EXERCISE OBJECTIVE
Range to reproduce from the entries below: the line with "is 0.000 μB.", the line with "Q: What does GGA-PBEsol give for AlGa₄N₄P", and every line in between. Give them exactly and give nothing else.

DATA FOR THIS EXERCISE
Task: estimate the LDA result for CdZnPb2As4 in I-4.
Answer: density of states within about 0.4 eV of the Fermi level 0.139 states/eV per atom

Q: What does OFR2 give for Ge₂InSr₅ in Fmmm?
A: The density of states within about 0.4 eV of the Fermi level is 0.745 states/eV per atom.

Q: What does r²SCAN give for Te substituting for P in CaRuFeP2 in I-4m2 (1 in 10)?
A: The density of states within about 0.4 eV of the Fermi level is 0.408 states/eV per atom.

Task: estimate the HISS result for neutral antisite Mg on the Rh sublattice (Mg(Rh)) in CCo₂MgRh in P4/mmm (30-site supercell) (remark: doubtful: the run may have ended in a false, metastable or unconverged electronic or spin state).
Answer: density of states within about 0.4 eV of the Fermi level 0.178 states/eV per atom, spin polarisation near the Fermi level 10.62 %, net spin moment of the cell 18.05 μB and largest spin moment on one atom 1.756 μB

Q: What does optB88-vdW give for post-perovskite CaIrO₃?
A: The density of states within about 0.4 eV of the Fermi level is 0.548 states/eV per atom and the largest spin moment on one atom is 0.000 μB.

Task: estimate the HSE result for a Hf-on-La substitution (Hf(La)) (site 2 of 2) in Ir₂La₆RhRu in R3 (1 of 18 replaced).
Answer: density of states within about 0.4 eV of the Fermi level 0.467 states/eV per atom

Task: estimate the HSE result for neutral antisite In on the Ca sublattice (In(Ca)) in Al₅Ba₄CaIn in P-6m2 (44-site supercell).
Answer: density of states within about 0.4 eV of the Fermi level 0.437 states/eV per atom

Task: estimate the GGA-PBEsol result for AgGa₅In in P4/mmm.
Answer: density of states within about 0.4 eV of the Fermi level 0.373 states/eV per atom

Q: What does r²SCAN give for a Mg-on-Co substitution (Mg(Co)) in Heusler Co₂FeGe in Fm-3m (1 of 16 replaced)?
A: The density of states within about 0.4 eV of the Fermi level is 0.315 states/eV per atom, the net spin moment of the cell is 46.99 μB and the largest spin moment on one atom is 3.175 μB.

Task: estimate the HISS result for V substituting for Nb (next to 12 Co, 1 Nb and 3 W) in TaNb2WCo8 in P3m1 (1 in 6).
Answer: density of states within about 0.4 eV of the Fermi level 0.705 states/eV per atom

Q: What does GGA-PBEsol give for AlGa₄N₄P in Imm2?
A: The density of states within about 0.4 eV of the Fermi level is 0.060 states/eV per atom.

Task: estimate the GGA-PBEsol result for a Sb-on-Fe substitution (Sb(Fe)) in CuAl2-type FeGe₂ (1 of 8 replaced).
Answer: density of states within about 0.4 eV of the Fermi level 0.587 states/eV per atom, spin polarisation near the Fermi level -17.71 %, net spin moment of the cell 5.116 μB and largest spin moment on one atom 1.576 μB

Task: estimate the r2SCAN+SOC result for a neutral Au vacancy (V(Au)) (site 3 of 5) in Ag₃Au₁₂Cu in P4/mmm (32-site supercell).
Answer: density of states within about 0.4 eV of the Fermi level 0.295 states/eV per atom

Task: estimate the r2SCAN+rVV10+SOC result for Al₃CuGe₂Y₃ in P31m.
Answer: density of states within about 0.4 eV of the Fermi level 0.382 states/eV per atom

Q: What does r²SCAN give for a neutral Pd vacancy (V(Pd)) in CsPdTe in C2/m (36-site supercell)?
A: The density of states within about 0.4 eV of the Fermi level is 0.407 states/eV per atom.

Task: estimate the WC result for Fe substituting for Sn in Sc2TiSnN in P4/mmm (25% Fe).
Answer: density of states within about 0.4 eV of the Fermi level 0.666 states/eV per atom

Q: What does GGA-PBEsol give for a neutral P vacancy (V(P)) (9-fold site) in CrNiP in P-62m (27-site supercell) (remark: doubtful)?
A: The density of states within about 0.4 eV of the Fermi level is 0.868 states/eV per atom, the spin polarisation near the Fermi level is 12.80 %, the net spin moment of the cell is 10.12 μB and the largest spin moment on one atom is 2.433 μB.

Task: estimate the GGA-PBEsol result for Nb substituting for Ta (14-fold site) in Zr2Ta3Ge4 in P21/c (1 in 12).
Answer: density of states within about 0.4 eV of the Fermi level 0.376 states/eV per atom

Q: What does HSE give for Au substituting for In in InTe in Fm-3m (1 in 16)?
A: The density of states within about 0.4 eV of the Fermi level is 0.359 states/eV per atom.

Task: estimate the rVV10 result for SSe₄TaTeZr₂ in Cm.
Answer: density of states within about 0.4 eV of the Fermi level 0.426 states/eV per atom, shear modulus (Hill average) 21.17 GPa, Young's modulus (Hill average) 52.59 GPa, highest zone-centre vibration of the computed cell 290.8 cm⁻¹, energy of mixing from Zr2TaSe5Te and Zr2TaS5Te in the Cm structure 3.208 meV/atom and Poisson's ratio (Hill average) 0.242

Task: estimate the LDA result for a Zn-on-Al substitution (Zn(Al)) (8-fold site) in Al₃BaGa₄ in P4/mmm (16.7% Zn doping) (remark: doubtful: the k-mesh, or the interpolation on it, may be too coarse).
Answer: density of states within about 0.4 eV of the Fermi level 0.245 states/eV per atom

Q: What does GGA-PBEsol give for TaV4Pd in Cmmm?
A: The density of states within about 0.4 eV of the Fermi level is 0.980 states/eV per atom and the energy of mixing from V5Pd and Ta5Pd in the Cmmm structure is 24.13 meV/atom.

Q: What does GGA-PBEsol give for the neutral Au self-interstitial (Auᵢ) in Au₄BiIn₇ in P-43m (24-site supercell)?
A: The density of states within about 0.4 eV of the Fermi level is 0.352 states/eV per atom.

Q: What does HSE give for GeHfIr in P6₃mc?
A: The density of states within about 0.4 eV of the Fermi level is 0.444 states/eV per atom.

SOLUTION TO THE EXERCISE
A: The density of states within about 0.4 eV of the Fermi level is 0.548 states/eV per atom and the largest spin moment on one atom is 0.000 μB.

Task: estimate the HSE result for a Hf-on-La substitution (Hf(La)) (site 2 of 2) in Ir₂La₆RhRu in R3 (1 of 18 replaced).
Answer: density of states within about 0.4 eV of the Fermi level 0.467 states/eV per atom

Task: estimate the HSE result for neutral antisite In on the Ca sublattice (In(Ca)) in Al₅Ba₄CaIn in P-6m2 (44-site supercell).
Answer: density of states within about 0.4 eV of the Fermi level 0.437 states/eV per atom

Task: estimate the GGA-PBEsol result for AgGa₅In in P4/mmm.
Answer: density of states within about 0.4 eV of the Fermi level 0.373 states/eV per atom

Q: What does r²SCAN give for a Mg-on-Co substitution (Mg(Co)) in Heusler Co₂FeGe in Fm-3m (1 of 16 replaced)?
A: The density of states within about 0.4 eV of the Fermi level is 0.315 states/eV per atom, the net spin moment of the cell is 46.99 μB and the largest spin moment on one atom is 3.175 μB.

Task: estimate the HISS result for V substituting for Nb (next to 12 Co, 1 Nb and 3 W) in TaNb2WCo8 in P3m1 (1 in 6).
Answer: density of states within about 0.4 eV of the Fermi level 0.705 states/eV per atom

Q: What does GGA-PBEsol give for AlGa₄N₄P in Imm2?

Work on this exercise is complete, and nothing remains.